**Task directions:** In the entries below, find the line containing "With AM05+U, we" and the line containing "With r²SCAN-L, we". Copy those two lines and everything between them exactly, and only that.

====== Source data

Computed values

DFT-r2SCAN run on Ba2ZnGa3 [Fmmm, No. 69] finished: density of electronic states at εF = 0.63 per eV per atom
DFT-r2SCAN run on Ba8MgZn2 [C2/m, No. 12] finished: density of electronic states at εF = 0.90 per eV per atom
DFT-r2SCAN run on NbFeIrPt [I-4m2] finished: density of electronic states at εF = 0.51 per eV per atom
DFT-r2SCAN run on La2Ni4GaAs3 [P-4m2, No. 115] finished: density of electronic states at εF = 0.49 per eV per atom
DFT-r2SCAN run on CaAg2Zn3 [P6/mmm, No. 191] finished: density of electronic states at εF = 0.39 per eV per atom
DFT-r2SCAN run on LiNiUSe3 [P21/m] finished: density of electronic states at εF = 0.41 per eV per atom
DFT-r2SCAN run on VPt12In3 [P4/mmm] finished: density of electronic states at εF = 0.72 per eV per atom
DFT-r2SCAN run on Ba2Ag3Ga5 [Ibam, No. 72] finished: density of electronic states at εF = 0.43 per eV per atom
DFT-r2SCAN run on TiPd2Pt [Cmcm, No. 63] finished: density of electronic states at εF = 0.30 per eV per atom
DFT-r2SCAN run on Zn4GaSn [F-43m, No. 216] finished: density of electronic states at εF = 0.33 per eV per atom
DFT-r2SCAN run on NiPt6Al2 [Fmmm, No. 69] finished: density of electronic states at εF = 0.55 per eV per atom
DFT-r2SCAN run on BiPdF6 [Fm-3m, No. 225] finished: density of electronic states at εF = 0.21 per eV per atom
r2SCAN+rVV10 run on ScSnTe3 [P21/m, No. 11] finished: density of electronic states at εF = 0.55 per eV per atom
DFT-r2SCAN run on Ca2Ag2F7 [C2/m, No. 12] finished: density of electronic states at εF = 0.26 per eV per atom
DFT-r2SCAN run on Ag2AsS3 [Imm2] finished: density of electronic states at εF = 0.25 per eV per atom
DFT-r2SCAN run on Ca2Co3Rh2B4 [Fmmm, No. 69] finished: density of electronic states at εF = 0.40 per eV per atom
DFT-r2SCAN run on Mn2P (dimanganese phosphide) [P4/nmm, No. 129] finished: density of electronic states at εF = 0.45 per eV per atom
DFT-r2SCAN run on Pd2AgZn5 [I4/mmm, No. 139] finished: density of electronic states at εF = 0.27 per eV per atom
DFT-r2SCAN run on MoCr3Pd12 [P4/mmm, No. 123] finished: density of electronic states at εF = 0.95 per eV per atom
DFT-r2SCAN run on MnTe2 (manganese ditelluride) [Pnnm, No. 58] finished: density of electronic states at εF = 0.15 per eV per atom
DFT-r2SCAN run on Zr2Fe [C2/m] finished: density of electronic states at εF = 0.77 per eV per atom
DFT-r2SCAN run on Ba5Al5Bi [P-6m2, No. 187] finished: density of electronic states at εF = 0.20 per eV per atom
DFT-r2SCAN run on AgGa2Sn2 [P4/mbm, No. 127] finished: density of electronic states at εF = 0.41 per eV per atom
DFT-r2SCAN run on LaMgZn4 [P6/mmm, No. 191] finished: density of electronic states at εF = 0.57 per eV per atom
Simulation summary

Within RPBE//rev-vdW-DF2, the splitting of surface-bound HF into fluorine and hydrogen adatoms on the (0001) face of ruthenium already carrying 3.9 CO per square nanometer (1.02 nm² cell) (remark: any barrier to entering the layer is left out) is found to have a saddle-point energy with respect to the gaseous reactant of 0.58 eV. The initial uptake of HfCl4 after the inhibitor 3-hexyne (100 Pa; a layer with a one-molecule gap in each cell wherever it stays) on bare Cu(111) versus AlN(0001), with NH2 on three in four of the top Al atoms and NH3 on the rest (precursor at 10 Pa) was studied in transition-state theory on rev-vdW-DF2//r2SCAN+rVV10 (no better than guessing on published processes) (remark: this method missed its lab check on sticking probabilities; first steps on ideal surfaces, not a film's selectivity; the limits are for a further step that takes 1 s or no time; this approach missed its lab check on selectivity), where its log10 uptake-rate ratio, Cu(111) over AlN, at 150 °C (lower bound) equals -8.0, its log10 uptake-rate ratio, Cu(111) over AlN, at 350 °C (lower bound) equals -8.9, its upper estimate of log10 of the uptake rate on Cu(111) relative to AlN at 150 °C equals 0.8 and its upper estimate of log10 of the uptake rate on Cu(111) relative to AlN at 350 °C equals 2.1.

First-principles data

Ni3Ge (space group P63/mmc) was studied in r²SCAN, where its crystallographic density Dx equals 9.37 g/cm^3, its atomisation energy per atom equals 4.66 eV atom⁻¹ and its density of states at the Fermi level equals 0.544 per eV per atom.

1. rutile germanium(IV) oxide (space group P4₂/mnm, tetragonal), complex formed by substitutional arsenic on the germanium site and substitutional nitrogen on the oxygen site, charge 0, atom: Ge with 1 N at 1.86 Å and 5 O at 1.90 to 1.96 Å, 1.9 Å from the defect: r2SCAN ΔSCF (remark: such values missed their lab check) ΔEB(Ge 2p) relative to the perfect crystal -0.42 eV, initial-state contribution to the Ge 2p core-level shift relative to the perfect crystal -0.35 eV, final-state contribution to the Ge 2p core-level shift relative to the perfect crystal -0.07 eV
2. CHNH₂* → NH₂* + CH* on Al-terminated Al₃Ta(110): RPBE//rev-vdW-DF2 (remark: not checked against measurements) ΔrE for separately adsorbed species -1.11 eV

Simulation summary

formula & case & method & remark & 0 K thermochemical threshold energy [eV] \\
\hline
gas-phase dissociative electron attachment e⁻ + Ga(allyl)Me2 → GaMe2 + allyl⁻ & - & PBE0-D3(BJ)//ωB97X-D3(BJ) & not checked against measurements & 2.04 \\
gas-phase EI fragmentation TiCl$_{3}$(NC$_{4}$H$_{8}$) + e⁻ → [TiCl$_{2}$(NC$_{4}$H$_{8}$)]⁺ + Cl + 2e⁻ & ligand: pyrrolidino & PBE0-D3(BJ)//ωB97X-D3(BJ) & not checked against measurements & 11.54 \\
dissociative electron ionisation of an isolated Mo(CO)3(NH3) molecule into Mo(CO)2(NH3)⁺, neutral CO and 2 outgoing electrons & - & ωB97M-V//ωB97X-D3(BJ) & not checked against measurements; far from the other functionals; a ground state's spin is unsure & 8.44 \\
gas-phase dissociative ionization e⁻ + Zn(OtBu) → Zn + OtBu⁺ (rearranged) + 2 e⁻ & - & B2GP-PLYP-D3(BJ)//ωB97X-D3(BJ) & not checked against measurements & 7.18 \\
the gas-phase ion-pair formation e⁻ + WO(NH2)2 → W(NH2)2⁺ + O⁻ + e⁻ & - & ωB97M-V//ωB97X-D3(BJ) & not checked against measurements & 13.00 \\
O-loss channel forming TaF⁻ in DEA to gaseous TaOF & - & PBE0-D3(BJ)//ωB97X-D3(BJ) & not checked against measurements & 7.12 \\
e + SiH(NH$_{2}$) → NH$_{2}$ + SiH+ + 2e (dissociative ionization, gas phase) & - & r2SCAN-D4//ωB97X-D3(BJ) & not checked against measurements & 12.55 \\
the gas-phase dissociative electron attachment e⁻ + CaS → Ca + S⁻ & - & PBE0-D3(BJ)//ωB97X-D3(BJ) & not checked against measurements & 1.47 \\
gas-phase dissociative ionization e⁻ + InCpCl2 → InCl2 + Cp⁺ + 2 e⁻ & - & PBE0-D3(BJ)//ωB97X-D3(BJ) & not checked against measurements & 10.38 \\
O⁺ fragment ion production via e⁻ + RuOBr$_{4}$ → RuBr$_{4}$ + O⁺ + 2e⁻ in the gas phase & - & B2GP-PLYP-D3(BJ)//ωB97X-D3(BJ) & not checked against measurements & 17.52 \\
formation of the Sr(OH)⁺/OH⁻ ion pair in electron collisions with free Sr(OH)$_{2}$ molecules & - & B2GP-PLYP-D3(BJ)//ωB97X-D3(BJ) & not checked against measurements & 7.78 \\
gas-phase ion-pair formation e⁻ + Ru(allyl)2(cod) → Ru(allyl)(cod)⁺ + allyl⁻ + e⁻ & cod: 1,5-cyclooctadiene & ωB97M-V//ωB97X-D3(BJ) & not checked against measurements & 8.18 \\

With PBEsol+D3, we obtain for BaSrPBr in R3m, rhombohedral a computed widest DOS gap near the Fermi level E_F of 1.683 eV and a computed E_LUMO − E_HOMO of 1.683 eV.

With GGA-PBEsol, we obtain for FeCo₅Pt₆ intermetallic in P4/mmm, tetragonal a ΔE_f of -0.09 eV atom⁻¹.

Calculations on the (11-20) surface of CuGeAsSe in R3m (3.9 Å film) with PET-OMat-S (machine-learned potential) yield an E_surf of 0.39 J/m2.

Calculations on the (100) surface of HfTiNi2Si2 in Pmn21 (5.5 Å film) with SevenNet-0 (machine-learned potential) yield an E_surf of 1.91 J/m2.

With AM05+U, we obtain for LaRhBN in P4/nmm, tetragonal a near-Fermi-level density of states (DOS, window half-width ≈ 0.4 eV) of 0.214 states/eV per atom.

With r²SCAN-L, we obtain for Zr₃Pd₅ intermetallic in P4/mmm, tetragonal a near-Fermi-level density of states (DOS, window half-width ≈ 0.2 eV) of 0.556 states/eV per atom.

With BEEF-vdW, we obtain for the strontium gold tin sulfide SrAu₂SnS₄ in I222, orthorhombic a ΔE_f of -0.78 eV atom⁻¹.

With r²SCAN, we obtain for Sb substituting for Se (site 4 of 6) in a sheet of Hf4ZrS4Se6 (8.33% Sb) (remark: doubtful) an E_vac − E_F of 5.62 eV.

With GGA-PBEsol, we obtain for an antimony substitutional on arsenic in vanadium palladium arsenide VPd₅As in P4/mmm, tetragonal (1 in 4) a substitution energy E_sub of 0.41 eV.

Calculations on K₃RbCd₂Cl₄Br₄ in Amm2, orthorhombic with r²SCAN yield a ΔE_f of -1.78 eV atom⁻¹.

Calculations on Au substituting for Li in LiLa2FeO6 in R-3 (1 in 4) with GGA-PBEsol (remark: not the ground state) yield a total spin moment per cell of 12 Bohr magnetons and a maximum local spin moment of 2.210 Bohr magnetons.

Calculations on the (10-10) surface of AlTiSiN in P63mc (7.4 Å film) with GGA-PBEsol (remark: doubtful: a label or description may not fit the structure that was computed) yield an E_vac − E_F of 3.85 eV.

Calculations on a sulfur substitutional on selenium (next to 3 As) in Sn₂As₂Se₅ in P-3m1, trigonal (1 in 20) with r²SCAN+rVV10 (remark: doubtful: the cells may differ in a second way, such as a distortion that only some of them made, so their differences needn't come from the stated change) yield a substitution energy E_sub of 0.07 eV.

With HSE, we obtain for the (010) facet of ScHf₂NiCu₂Al₃ in Amm2, orthorhombic (16.7 Å film) a near-Fermi-level density of states (DOS, window half-width ≈ 0.2 eV) of 0.461 states/eV per atom.

Calculations on a neutral lutetium antisite on the lanthanum site in lanthanum lutetium aluminum oxide LaLuAl₂O₆ in Imm2, orthorhombic (40-atom cell) with r²SCAN yield an average nearest-neighbor outward relaxation at the defect site of -0.045 Å and a maximum change in position of a host atom of 0.175 Å.

Calculations on an yttrium substitutional on hafnium in manganese hafnium fluoride MnHfF₆ in Fm-3m, cubic (1 in 4) with GGA-PBEsol yield a substitution energy E_sub of -0.08 eV.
Calculated properties

Q: What does GGA-PBEsol give for Sc3ZnS (Cmcm)?
A: The DOS within ~0.4 eV of EF is 0.752 states/eV per atom, the shear modulus (VRH average) is 45.32 GPa, the Hill-averaged Young's modulus is 115.1 GPa, the Voigt-Reuss-Hill Poisson ratio ν_VRH is 0.270, the aggregate compressional wave velocity VP is 6.010 km/s and the speed of sound (shear waves, polycrystal) is 3.373 km/s.

Task: estimate the r²SCAN result for the (100) surface of PtNi6Zn2 (C2/m) (15.1 Å film).
Answer: electron work function 4.2 eV

Task: estimate the GGA-PBEsol result for yttrium incorporated on the hafnium sublattice in monoclinic HfO2 (P21/c) (12.5% Y) (remark: doubtful).
Answer: total magnetization of the cell 0.186 μ_B and largest atomic spin magnetic moment 0.024 μ_B

Task: estimate the vdW-DF-cx result for P substituting for S (3-fold site) in LaCr6S8 (R-3) (1 in 16).
Answer: DOS within ~0.4 eV of EF 0.425 states/eV per atom

Q: What does GGA-PBEsol give for rhombohedral BaBi2B2O7 (R32)?
A: The average electronic part of the relative permittivity is 4.463, the long-wavelength index of refraction (isotropic average) is 2.113 and the birefringence n∥ − n⊥ relative to the optic axis is -0.300.

Task: estimate the GGA-PBEsol result for the (11-20) surface plane of trigonal BaGaGeH (P3m1) (8.6 Å film).
Answer: VBM depth below vacuum 3.7 eV

Q: What does r²SCAN give for the (101) surface of Cr2B (I4/mcm) (8.1 Å film)?
A: The electron work function is 4.3 eV.
In the lab, Cr2B (phase not stated) shows a work function of 2.58 eV (298 K).

Task: estimate the BEEF-vdW result for the (11-20) surface plane of hexagonal Hf2CSb (P63/mmc) (6.8 Å film).
Answer: DOS within ~0.2 eV of EF 0.504 states/eV per atom

Task: estimate the PBE0 result for mercury incorporated on the zinc sublattice in tetragonal Au2ZnAt4 (P-42m) (1 in 4).
Answer: theoretical largest energy gap near the Fermi level 1.604 eV and theoretical electronic gap between occupied and empty levels 1.604 eV

Task: estimate the HSE result for the (010) surface plane of orthorhombic W7Ag (Cmmm) (8.9 Å film) (remark: doubtful: it includes the strain energy of another functional's geometry).
Answer: surface energy 3.2 J/m²

Task: estimate the LDA result for tin incorporated on the selenium sublattice (site 2 of 2) in γ-InSe (1 in 14).
Answer: total magnetization of the cell 0.009 μ_B and largest atomic spin magnetic moment 0.001 μ_B

Q: What does GGA-PBEsol give for a thin film exposing the (001) face of MoRu6 (about 12 Å thick ({210} on the underlying cubic axes), with Co for the outermost Ru)?
A: The electron work function is 4.5 eV.

Q: What does GGA-PBEsol give for Ni substituting for Ge in inverse Heusler Mn2CoGe (F-43m) (1 in 8) (remark: doubtful)?
A: The substitution energy E_sub is 0.9 eV.

Task: estimate the HSE result for the (100) surface plane of tetragonal Zr4NiGa (I422) (10.0 Å film).
Answer: electron work function 3.0 eV

Task: estimate the HSE result for Zn substituting for Ge in TaGe2 (P3212) (1 in 18).
Answer: substitution energy E_sub 0.0 eV

Q: What does LDA give for the (11-20) surface plane of trigonal RbCdIrCl6 (P312) (13.0 Å film)?
A: The VBM depth below vacuum is 6.2 eV.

Simulation summary

Ni1 Pd1 Pt10 (Cm, no. 8) by r2SCAN (remark: doubtful) -> atomic volume 15.1 Å³ per atom
Al2 Si2 Yb1 (11-20) (P-3m1, no. 164), thickness t = 4.1 Å by HSE06 -> computed minimum direct energy gap 1.120 eV
eulytine (Bi4Si3O12), Re substituting for Bi, substituted fraction x = 1/8 by r2SCAN (remark: doubtful: the result may have an error that comes from the set-up or the analysis) -> maximum site-projected spin moment 1.203 μB
B1 Pt2 Yb1 (11-20) (P6_222, no. 180), thickness t = 6.2 Å by v2-sregTM -> electron work function 4.03 eV
Al2 In5 Sb7 (Imm2, no. 44), As substituting for Sb (site 3 of 4), substituted fraction x = 1/14 by HSE06 -> computed width of the largest electronic gap close to EF 0.698 eV, computed HOMO-LUMO gap 0.698 eV
Hf6 In2 N1 (0001) (P-3m1, no. 164), thickness t = 5.1 Å by LDA -> N(E) within ~0.2 eV of EF 1.053 states/eV per atom
Br3 Ni1 Rb1 (11-20) (P6_3/mmc, no. 194), thickness t = 10.9 Å by HSEsol (remark: not the ground state) -> maximum site-projected spin moment 1.631 μB
C15 TaV2, Cd substituting for vanadium, substituted fraction x = 1/16 by HSE06 -> N(E) within ~0.4 eV of EF 0.533 states/eV per atom
Nb2 Pt1 Ti1 (P4_2/mmc, no. 131), neutral vacancy on the Ti sublattice, 32 atoms/cell by r2SCAN -> average displacement of first-nearest-neighbor atoms away from the defect site -0.026 angstrom, maximum displacement of a host atom from its unrelaxed position 0.243 angstrom
Mg5Zn (P-6m2) by MS0 -> N(E) within ~0.2 eV of EF 0.348 states/eV per atom
Ga1 In1 La2 O6 (C2/m, no. 12) by r2SCAN -> ΔEf -2.90 eV/atom
CrTe2I (C2/m) by HISS -> effective mass of electrons 0.38 mₑ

============

**Solved exercise:**
With AM05+U, we obtain for LaRhBN in P4/nmm, tetragonal a near-Fermi-level density of states (DOS, window half-width ≈ 0.4 eV) of 0.214 states/eV per atom.

With r²SCAN-L, we obtain for Zr₃Pd₅ intermetallic in P4/mmm, tetragonal a near-Fermi-level density of states (DOS, window half-width ≈ 0.2 eV) of 0.556 states/eV per atom.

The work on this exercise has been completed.